■ Work request: Check each line of the data below for the string "PBEsol", then state how many have it and nothing else.

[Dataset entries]
# # # #

First-principles data

## (110)-oriented cubic InP surface in F-43m, 22.9 Å thick film
GGA-PBEsol results
nearest-neighbor distance averaged over all atoms: 2.532 Å
film thickness measured between the outermost atomic centers: 21.25 Å
minimum nearest-neighbour distance: 2.507 Å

First-principles data

Calculations on neutral v(K) in AuKRbSb (P2_1/m) (32-atom simulation cell) with DFT (r2SCAN) (remark: doubtful: the result may have an error that comes from the set-up or the analysis) yield a largest local magnetic moment (spin contribution) of 0.089 Bohr magnetons.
DFT results

- ZrSnS4, sheet, -0.5% biaxial strain in its plane: PET-OMat-S (machine-learned potential) energy relative to the unstrained cell 0.497 meV/atom, mean in-plane stress, positive in tension -0.404 N/m
- MgCl₂ (No. 136), biaxially strained by +2% in the (001) plane, cell otherwise fixed: DFT-PBE static dielectric constant 11.6
- Ga2TeSe (P-6m2), at 3 GPa: PBE+D3(BJ) lowest optical phonon at the zone centre (negative if imaginary) 31.63 cm⁻¹
- RhPt (No. 123): PW91 density of states within about 0.2 eV of the Fermi level 1.721 states/eV per atom
- InAl₂P₃ (No. 156), in the InAl₂As₃ lattice: GW (G0W0 from PBE) calculated band gap 1.92 eV
- In₄BrClI₂ (No. 8): DFT-PBEsol lattice constant a 15.29 Å, lattice constant b 4.541 Å, lattice constant c 9.148 Å, density 5.363 g/cm³, mean distance to the nearest neighbour 3.062 Å, β of the conventional cell 126.1 °
- SiSn (No. 156): DFT-PBEsol volume 26.7 Å³ per atom
- Al₃As₂Sb (No. 8), ε_biax = +1% in the (001) plane: DFT (r2SCAN) energy relative to the unstrained cell 1.908 meV/atom, mean in-plane stress, positive in tension 1.217 GPa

# # # #

■ Result: 3